Assignment
Verbatim, and with nothing else, reproduce the data below from its first line through the line containing "[PBEsol ΔSCF on".
↓↓↓
DFT results

Y4ZnAl3 (110) surface in No. 123, 10.0 Å thick layer
functional: PBEsol
electron work function: 3.44 eV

Simulation summary

[PBEsol ΔSCF on r²SCAN+rVV10 geometries] NiSi(010) (clean surface, Pnma indexing, b = shortest axis), surface Ni atom (bonded to 4 Si, and to Cl of the adsorbate; 0.2 Å above the adsorbate-free surface's top heavy atom) beside reacted TaCl5 (split into Cl3Ta (on Ni and Si) and 2 × Cl (on Si)), coverage 0.89 per nm² (remark: its lab check passed, but had no case like this; the thin slab distorts; the surface is metastable, as it has a lower form; other products may be lower): core-level Ni 2p3/2 binding-energy shift (relative to the substrate's own line) = -0.81 eV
{"formula": "α-cristobalite SiO2(101) with 4.9 OCH3 per nm²", "case": "recoil ejection of CH3 from the surface, CH3 launched as a whole with 6.186 eV along the outward normal, its C having 1 bond to surface O and lying 1.02 Å below the outermost atom, 1.63 nm² surface cell, T = 0 K, single trajectory", "xc": "r2SCAN molecular dynamics", "potential energy change ΔV at 6.09 fs along the trajectory [eV]": 1.21, "potential energy change ΔV at 13.88 fs along the trajectory [eV]": 2.59, "potential energy change ΔV at 23.36 fs along the trajectory [eV]": 3.79, "potential energy change ΔV at 38.75 fs along the trajectory [eV]": 4.60, "potential energy change ΔV at 65.75 fs along the trajectory [eV]": 4.92, "potential energy change ΔV at 109.25 fs along the trajectory [eV]": 4.79}
{"formula": "graphite cut parallel to the (0001) plane", "case": "one impact of a neutral 36 eV Ar atom, incidence along the surface normal, impact parameters of 0.08 Å and 1.36 Å with respect to two first-layer C atoms, surface temperature 0 K, depth counted downward from the top host atom", "xc": "r2SCAN molecular dynamics", "remark": "one trajectory, not a mean", "potential energy change ΔV at 1 fs along the trajectory [eV]": -0.03, "potential energy change ΔV at 5.9 fs along the trajectory [eV]": 0.20, "potential energy change ΔV at 10.9 fs along the trajectory [eV]": 2.28, "potential energy change ΔV at 16.2 fs along the trajectory [eV]": 10.63, "potential energy change ΔV at 21.7 fs along the trajectory [eV]": 18.36, "potential energy change ΔV at 24.6 fs along the trajectory [eV]": 18.34}
{"formula": "Pt(111) without adsorbates", "case": "one impact of a neutral 14.3 eV Xe atom, angle to normal: 45°, impact parameters: 1.72 Å and 1.99 Å (two top-layer Pt atoms), slab temperature: 0 K, depth origin: topmost host atom, positive downward", "xc": "r2SCAN molecular dynamics", "remark": "one trajectory, not a mean", "potential energy change ΔV at 80.5 fs along the trajectory [eV]": 3.75, "potential energy change ΔV at 90.9 fs along the trajectory [eV]": 3.24, "potential energy change ΔV at 127.8 fs along the trajectory [eV]": 3.67, "potential energy change ΔV at 164.5 fs along the trajectory [eV]": 2.93, "potential energy change ΔV at 218 fs along the trajectory [eV]": 3.11, "potential energy change ΔV at 253.7 fs along the trajectory [eV]": 3.06}
{"formula": "Si(100)-(2×1), with one H on each dimer atom, then modified (H replaced by Cl: 5.1 per nm²)", "case": "recoil ejection of SiCl from the surface, kick along the outward normal to the group SiCl as a whole, which has 3 Si-Si bonds to the surface and whose Si lies 1.93 Å below the highest atom, 1.18 nm² cell at 0 K, one trajectory after a recoil of 9.554 eV", "xc": "r2SCAN molecular dynamics", "potential energy change ΔV at 121.74 fs along the trajectory [eV]": 7.13, "potential energy change ΔV at 161.34 fs along the trajectory [eV]": 7.24}
{"formula": "fluorinated (-111) facet of m-HfO2 carrying 18.3 F per nm²", "case": "one impact of a neutral 50 eV Ar atom, θ = 0° from the surface normal, impact parameter b = 1.14 Å (F, height 1.0 Å) and 1.30 Å (Hf, depth 0.5 Å), T_slab = 0 K, depth = 0 at the topmost host atom, negative above", "xc": "r2SCAN molecular dynamics", "remark": "one trajectory, not a mean", "potential energy change ΔV at 0.6 fs along the trajectory [eV]": -0.02, "potential energy change ΔV at 4.6 fs along the trajectory [eV]": 0.07, "potential energy change ΔV at 8.7 fs along the trajectory [eV]": 0.99, "potential energy change ΔV at 12.9 fs along the trajectory [eV]": 5.47, "potential energy change ΔV at 17.4 fs along the trajectory [eV]": 9.30, "potential energy change ΔV at 22.4 fs along the trajectory [eV]": 11.45}
{"formula": "bare Si0.5Ge0.5(100), with buckled dimers (p(2×2))", "case": "recoil ejection of Ge from the surface, kick 25° from the outward normal at a random open azimuth to the Ge atom, which has 2 Ge-Ge and 1 Ge-Si bonds to the surface and is outermost, 1.22 nm² cell at 0 K, one trajectory after a recoil of 6.7 eV", "xc": "r2SCAN molecular dynamics", "potential energy change ΔV at 13.9 fs along the trajectory [eV]": 0.83, "potential energy change ΔV at 28.49 fs along the trajectory [eV]": 2.31, "potential energy change ΔV at 49.69 fs along the trajectory [eV]": 3.86, "potential energy change ΔV at 76.74 fs along the trajectory [eV]": 4.83, "potential energy change ΔV at 108.53 fs along the trajectory [eV]": 5.44, "potential energy change ΔV at 160.21 fs along the trajectory [eV]": 5.85}
{"formula": "ruthenium (0001) (clean starting surface, added chlorine coverage 7.9 nm⁻²)", "case": "recoil ejection of Cl from the surface, outermost Cl atom with 3 Cl-Ru bonds to the surface, 3.513 eV recoil along the outward surface normal, 0.76 nm² cell, 0 K, single trajectory", "xc": "r2SCAN molecular dynamics", "potential energy change ΔV at 13.79 fs along the trajectory [eV]": 0.75, "potential energy change ΔV at 26.2 fs along the trajectory [eV]": 1.48, "potential energy change ΔV at 44.26 fs along the trajectory [eV]": 2.12, "potential energy change ΔV at 66.78 fs along the trajectory [eV]": 2.53, "potential energy change ΔV at 88.73 fs along the trajectory [eV]": 2.70}
{"formula": "p(2×2) asymmetric-dimer model of clean Ge(100)", "case": "one impact of a neutral 25 eV Ar atom, incident along the normal, on a line that passes 0.78 Å from Ge 3.0 Å below the top and 1.28 Å from Ge 4.4 Å below the top, slab at 0 K, depths below the host's highest atom, negative above it", "xc": "r2SCAN molecular dynamics", "remark": "one trajectory, not a mean", "potential energy change ΔV at 1.2 fs along the trajectory [eV]": -0.03, "potential energy change ΔV at 7.1 fs along the trajectory [eV]": -0.01, "potential energy change ΔV at 13 fs along the trajectory [eV]": 0.15, "potential energy change ΔV at 19 fs along the trajectory [eV]": 0.73, "potential energy change ΔV at 25 fs along the trajectory [eV]": 2.48, "potential energy change ΔV at 31.5 fs along the trajectory [eV]": 6.55}
{"formula": "Cu(111) without adsorbates", "case": "one impact of a neutral 5 eV Cl atom, perpendicular incidence, nominal impact point 0.1 Å from the topmost Cu, incidence axis 0.10 Å from Cu in the top layer and 1.36 Å from Cu 2.1 Å below that layer, Ts = 0 K, depth zero at the host's topmost atom and increasing into the bulk", "xc": "r2SCAN molecular dynamics", "remark": "the total energy wasn't well conserved; one trajectory, not a mean", "potential energy change ΔV at 102.3 fs along the trajectory [eV]": 1.69, "potential energy change ΔV at 142.5 fs along the trajectory [eV]": 1.79, "potential energy change ΔV at 172.9 fs along the trajectory [eV]": 0.26, "potential energy change ΔV at 198.4 fs along the trajectory [eV]": -0.44, "potential energy change ΔV at 242.8 fs along the trajectory [eV]": 0.55, "potential energy change ΔV at 283 fs along the trajectory [eV]": -0.14}
{"formula": "bare α-Al2O3(0001)", "case": "recoil ejection of Al from the surface, T = 0 K, cell area A = 1.37 nm², E_recoil = 25.2 eV, outward and ⊥ surface, Al bound to 6 substrate O atoms, height −1.01 Å relative to the topmost atom, single trajectory", "xc": "r2SCAN molecular dynamics", "potential energy change ΔV at 34.21 fs along the trajectory [eV]": 13.78, "potential energy change ΔV at 40.36 fs along the trajectory [eV]": 15.10, "potential energy change ΔV at 48.51 fs along the trajectory [eV]": 16.46, "potential energy change ΔV at 56.12 fs along the trajectory [eV]": 17.15, "potential energy change ΔV at 66.42 fs along the trajectory [eV]": 18.57, "potential energy change ΔV at 78.17 fs along the trajectory [eV]": 20.10}
{"formula": "initially bare TiN(100), then modified (N replaced by 2 O: 1.4 per nm²)", "case": "recoil ejection of TiO from the surface, kick along the outward normal to the group TiO as a whole, which has 4 Ti-N and 1 Ti-O bonds to the surface and whose Ti lies 1.65 Å below the highest atom, 0.71 nm² cell at 0 K, one trajectory after a recoil of 7.51 eV", "xc": "r2SCAN molecular dynamics", "potential energy change ΔV at 12.66 fs along the trajectory [eV]": 1.10, "potential energy change ΔV at 23.31 fs along the trajectory [eV]": 2.62, "potential energy change ΔV at 39 fs along the trajectory [eV]": 4.34, "potential energy change ΔV at 58.65 fs along the trajectory [eV]": 5.61, "potential energy change ΔV at 86.72 fs along the trajectory [eV]": 6.36, "potential energy change ΔV at 123.21 fs along the trajectory [eV]": 6.51}
{"formula": "Ag(111) without adsorbates", "case": "recoil ejection of Ag from the surface, primary knock-on atom: outermost Ag with 9 Ag–Ag bonds to the surface, 3.86 eV along the outward normal, 0.86 nm² simulation cell, 0 K, one trajectory", "xc": "r2SCAN molecular dynamics", "potential energy change ΔV at 21.95 fs along the trajectory [eV]": 0.25, "potential energy change ΔV at 39.99 fs along the trajectory [eV]": 0.59, "potential energy change ΔV at 63.16 fs along the trajectory [eV]": 1.12, "potential energy change ΔV at 89.05 fs along the trajectory [eV]": 1.74, "potential energy change ΔV at 113.88 fs along the trajectory [eV]": 2.27, "potential energy change ΔV at 148.77 fs along the trajectory [eV]": 2.84}
{"formula": "W(100) without adsorbates", "case": "one impact of a neutral 8 eV He atom, incidence along the surface normal, impact parameters of 1.87 Å and 1.94 Å with respect to two first-layer W atoms, surface temperature 0 K, depth counted downward from the top host atom", "xc": "r2SCAN molecular dynamics", "remark": "one trajectory, not a mean", "potential energy change ΔV at 0.7 fs along the trajectory [eV]": 0.08, "potential energy change ΔV at 4 fs along the trajectory [eV]": 0.29, "potential energy change ΔV at 7.4 fs along the trajectory [eV]": 0.81, "potential energy change ΔV at 11 fs along the trajectory [eV]": 1.92, "potential energy change ΔV at 15.1 fs along the trajectory [eV]": 3.83, "potential energy change ΔV at 21.1 fs along the trajectory [eV]": 7.55}
{"formula": "β-Si3N4(10-10) with 4.5 NH2 and 4.5 NH per nm²", "case": "recoil ejection of NH2 from the surface, kick along the outward normal to the group NH2 as a whole, which has 1 N-Si bond to the surface and whose N lies 0.52 Å below the highest atom, 1.32 nm² cell at 0 K, one trajectory after a recoil of 5.418 eV", "xc": "r2SCAN molecular dynamics", "potential energy change ΔV at 7.01 fs along the trajectory [eV]": 1.52, "potential energy change ΔV at 15.56 fs along the trajectory [eV]": 2.99, "potential energy change ΔV at 27.56 fs along the trajectory [eV]": 4.06, "potential energy change ΔV at 42.56 fs along the trajectory [eV]": 4.52, "potential energy change ΔV at 60.56 fs along the trajectory [eV]": 4.69}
↑↑↑
Response to the task
DFT results

Y4ZnAl3 (110) surface in No. 123, 10.0 Å thick layer
functional: PBEsol
electron work function: 3.44 eV

Simulation summary

[PBEsol ΔSCF on r²SCAN+rVV10 geometries] NiSi(010) (clean surface, Pnma indexing, b = shortest axis), surface Ni atom (bonded to 4 Si, and to Cl of the adsorbate; 0.2 Å above the adsorbate-free surface's top heavy atom) beside reacted TaCl5 (split into Cl3Ta (on Ni and Si) and 2 × Cl (on Si)), coverage 0.89 per nm² (remark: its lab check passed, but had no case like this; the thin slab distorts; the surface is metastable, as it has a lower form; other products may be lower): core-level Ni 2p3/2 binding-energy shift (relative to the substrate's own line) = -0.81 eV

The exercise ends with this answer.